→ **To do**:
For the entries that follow, restate word for word the line containing "frequency 1.66 eV |", the line containing "-0.59 eV per atom |", and every line that lies between them.

→ **Extracted data**:
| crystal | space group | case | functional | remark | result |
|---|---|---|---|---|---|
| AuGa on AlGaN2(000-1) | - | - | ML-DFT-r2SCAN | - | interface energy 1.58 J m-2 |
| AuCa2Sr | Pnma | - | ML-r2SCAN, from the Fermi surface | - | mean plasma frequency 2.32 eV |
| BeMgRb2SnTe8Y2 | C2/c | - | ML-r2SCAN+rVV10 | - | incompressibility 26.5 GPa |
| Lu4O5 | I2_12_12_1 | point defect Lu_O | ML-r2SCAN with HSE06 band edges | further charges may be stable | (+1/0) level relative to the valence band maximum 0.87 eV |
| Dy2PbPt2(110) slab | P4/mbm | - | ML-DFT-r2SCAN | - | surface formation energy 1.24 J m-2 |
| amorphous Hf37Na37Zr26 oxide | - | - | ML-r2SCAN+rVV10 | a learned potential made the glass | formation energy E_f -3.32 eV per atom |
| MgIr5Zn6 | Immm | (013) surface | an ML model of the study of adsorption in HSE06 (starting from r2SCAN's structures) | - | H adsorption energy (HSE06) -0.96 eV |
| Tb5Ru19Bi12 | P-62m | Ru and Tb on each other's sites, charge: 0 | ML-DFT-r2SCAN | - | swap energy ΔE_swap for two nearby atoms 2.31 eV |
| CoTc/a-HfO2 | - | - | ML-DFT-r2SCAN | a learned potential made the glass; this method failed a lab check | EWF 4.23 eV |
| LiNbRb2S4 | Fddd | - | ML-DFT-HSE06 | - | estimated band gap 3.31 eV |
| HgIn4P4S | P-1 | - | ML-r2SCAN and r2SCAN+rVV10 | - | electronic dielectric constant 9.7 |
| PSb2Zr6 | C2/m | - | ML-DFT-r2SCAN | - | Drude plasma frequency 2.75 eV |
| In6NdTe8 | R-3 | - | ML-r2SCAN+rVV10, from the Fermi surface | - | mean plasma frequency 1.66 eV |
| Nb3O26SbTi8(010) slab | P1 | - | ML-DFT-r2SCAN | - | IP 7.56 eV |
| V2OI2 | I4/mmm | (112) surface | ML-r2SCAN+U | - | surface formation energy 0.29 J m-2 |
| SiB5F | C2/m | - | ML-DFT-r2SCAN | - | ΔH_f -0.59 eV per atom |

---

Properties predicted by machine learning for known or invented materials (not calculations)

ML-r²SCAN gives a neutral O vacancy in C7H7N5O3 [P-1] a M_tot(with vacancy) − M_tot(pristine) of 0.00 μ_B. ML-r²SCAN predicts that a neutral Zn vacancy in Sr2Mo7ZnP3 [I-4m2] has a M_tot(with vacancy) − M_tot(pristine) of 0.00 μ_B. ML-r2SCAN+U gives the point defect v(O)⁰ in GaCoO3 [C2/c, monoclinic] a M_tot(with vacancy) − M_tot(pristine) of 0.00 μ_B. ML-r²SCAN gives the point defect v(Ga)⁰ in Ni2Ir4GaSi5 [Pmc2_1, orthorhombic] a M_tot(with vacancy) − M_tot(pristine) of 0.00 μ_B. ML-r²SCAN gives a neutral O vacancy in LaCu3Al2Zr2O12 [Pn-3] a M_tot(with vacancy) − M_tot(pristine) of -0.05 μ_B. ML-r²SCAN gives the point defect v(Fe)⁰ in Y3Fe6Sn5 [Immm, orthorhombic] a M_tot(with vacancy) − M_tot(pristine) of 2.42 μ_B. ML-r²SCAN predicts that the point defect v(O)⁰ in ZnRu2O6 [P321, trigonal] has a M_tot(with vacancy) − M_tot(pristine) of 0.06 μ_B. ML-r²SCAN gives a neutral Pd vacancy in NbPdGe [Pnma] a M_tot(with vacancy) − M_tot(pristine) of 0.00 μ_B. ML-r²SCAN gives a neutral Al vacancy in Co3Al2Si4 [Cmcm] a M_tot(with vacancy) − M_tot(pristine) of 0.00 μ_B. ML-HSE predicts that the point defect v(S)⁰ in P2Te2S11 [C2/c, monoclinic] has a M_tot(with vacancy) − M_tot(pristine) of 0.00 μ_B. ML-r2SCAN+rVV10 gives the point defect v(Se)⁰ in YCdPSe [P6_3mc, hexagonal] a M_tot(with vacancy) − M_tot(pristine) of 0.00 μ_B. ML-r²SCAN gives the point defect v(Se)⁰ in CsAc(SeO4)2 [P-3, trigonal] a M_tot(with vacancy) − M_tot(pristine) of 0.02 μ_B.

→ **Task output**:
| In6NdTe8 | R-3 | - | ML-r2SCAN+rVV10, from the Fermi surface | - | mean plasma frequency 1.66 eV |
| Nb3O26SbTi8(010) slab | P1 | - | ML-DFT-r2SCAN | - | IP 7.56 eV |
| V2OI2 | I4/mmm | (112) surface | ML-r2SCAN+U | - | surface formation energy 0.29 J m-2 |
| SiB5F | C2/m | - | ML-DFT-r2SCAN | - | ΔH_f -0.59 eV per atom |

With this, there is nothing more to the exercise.